◆ **WORK ITEM**
Make an exact transcription of the data below.

◆ **SOURCE MATERIAL**
Calculated properties

Crystal, Symmetry, Case, Theory, E_vac − E_VBM [eV], measured
BaSrO4, No. 12, (100)-oriented surface, DFT (r2SCAN), 4.79, -
NaSr4GaAs2Te3, P21/c, (203) surface, DFT (r2SCAN), 4.10, -
LaBa4SbSe4, No. 87, (310)-oriented surface, r2SCAN+rVV10, 3.49, -
thorium hafnium oxide ThHfO4, No. 88, (112)-oriented surface, r2SCAN+rVV10, 6.22, -
NaKGe2O5, No. 14, (001)-oriented surface, DFT (r2SCAN), 4.80, -
barium strontium tin selenide BaSrSn2Se4, No. 3, (100)-oriented surface, r2SCAN+rVV10, 4.88, -
hafnium nitride Hf3N4, No. 13, (121)-oriented surface, DFT (r2SCAN), 4.38, -
Cd5O10P2, No. 14, (001)-oriented surface, r2SCAN+rVV10, 6.24, -
copper beryllium gallium selenide CuBeGaSe3, No. 9, (010)-oriented surface, r2SCAN+rVV10, 5.16, -
chromium niobium oxide CrNbO4, No. 109, (100)-oriented surface, DFT (r2SCAN), 6.43, -
magnesium zinc fluoride Mg3Zn7F20, No. 65, (100)-oriented surface, DFT (r2SCAN), 8.66, -
Ba3Sc2Te2O12, P-4m2, (001) surface, DFT (r2SCAN), 5.53, -
calcium niobium oxide Ca2NbO4, No. 61, (001)-oriented surface, DFT (r2SCAN), 1.06, -
La3NTe3, No. 62, (010)-oriented surface, r2SCAN+rVV10, 4.88, -
titanium tantalum oxide TiTaO4, No. 10, (001)-oriented surface, r2SCAN+rVV10, 4.81, -
TiGeTe4, No. 36, (010)-oriented surface, r2SCAN+rVV10, 4.76, -
wurtzite AlSb, P63mc, (10-10) surface, DFT (r2SCAN), 5.04, AlSb (F-43m): ionisation energy = 5.2 eV
Ga2BaSe3S, No. 40, (110)-oriented surface, DFT (r2SCAN), 6.12, -
thorium hafnium tantalum nitride ThHfTa2N6, No. 26, (010)-oriented surface, DFT (r2SCAN), 5.22, -
FeSiAsP, No. 62, "(100)-oriented surface, spin polarisation off", DFT (r2SCAN), 5.33, -
Ga2ScAu2AgO6, No. 12, (100)-oriented surface, DFT (r2SCAN), 5.14, -
Cs2Sr4Te5, P-3m1, (0001) surface, r2SCAN+rVV10, 1.26, -
corundum-type Mg4Ta2O9, P-3c1, (0001) surface, DFT (r2SCAN), 5.65, -
calcium titanium oxide Ca3TiO5, No. 123, (110)-oriented surface, DFT (r2SCAN), 5.67, -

◆ **SOLUTION TO THIS EXERCISE**
Calculated properties

Crystal, Symmetry, Case, Theory, E_vac − E_VBM [eV], measured
BaSrO4, No. 12, (100)-oriented surface, DFT (r2SCAN), 4.79, -
NaSr4GaAs2Te3, P21/c, (203) surface, DFT (r2SCAN), 4.10, -
LaBa4SbSe4, No. 87, (310)-oriented surface, r2SCAN+rVV10, 3.49, -
thorium hafnium oxide ThHfO4, No. 88, (112)-oriented surface, r2SCAN+rVV10, 6.22, -
NaKGe2O5, No. 14, (001)-oriented surface, DFT (r2SCAN), 4.80, -
barium strontium tin selenide BaSrSn2Se4, No. 3, (100)-oriented surface, r2SCAN+rVV10, 4.88, -
hafnium nitride Hf3N4, No. 13, (121)-oriented surface, DFT (r2SCAN), 4.38, -
Cd5O10P2, No. 14, (001)-oriented surface, r2SCAN+rVV10, 6.24, -
copper beryllium gallium selenide CuBeGaSe3, No. 9, (010)-oriented surface, r2SCAN+rVV10, 5.16, -
chromium niobium oxide CrNbO4, No. 109, (100)-oriented surface, DFT (r2SCAN), 6.43, -
magnesium zinc fluoride Mg3Zn7F20, No. 65, (100)-oriented surface, DFT (r2SCAN), 8.66, -
Ba3Sc2Te2O12, P-4m2, (001) surface, DFT (r2SCAN), 5.53, -
calcium niobium oxide Ca2NbO4, No. 61, (001)-oriented surface, DFT (r2SCAN), 1.06, -
La3NTe3, No. 62, (010)-oriented surface, r2SCAN+rVV10, 4.88, -
titanium tantalum oxide TiTaO4, No. 10, (001)-oriented surface, r2SCAN+rVV10, 4.81, -
TiGeTe4, No. 36, (010)-oriented surface, r2SCAN+rVV10, 4.76, -
wurtzite AlSb, P63mc, (10-10) surface, DFT (r2SCAN), 5.04, AlSb (F-43m): ionisation energy = 5.2 eV
Ga2BaSe3S, No. 40, (110)-oriented surface, DFT (r2SCAN), 6.12, -
thorium hafnium tantalum nitride ThHfTa2N6, No. 26, (010)-oriented surface, DFT (r2SCAN), 5.22, -
FeSiAsP, No. 62, "(100)-oriented surface, spin polarisation off", DFT (r2SCAN), 5.33, -
Ga2ScAu2AgO6, No. 12, (100)-oriented surface, DFT (r2SCAN), 5.14, -
Cs2Sr4Te5, P-3m1, (0001) surface, r2SCAN+rVV10, 1.26, -
corundum-type Mg4Ta2O9, P-3c1, (0001) surface, DFT (r2SCAN), 5.65, -
calcium titanium oxide Ca3TiO5, No. 123, (110)-oriented surface, DFT (r2SCAN), 5.67, -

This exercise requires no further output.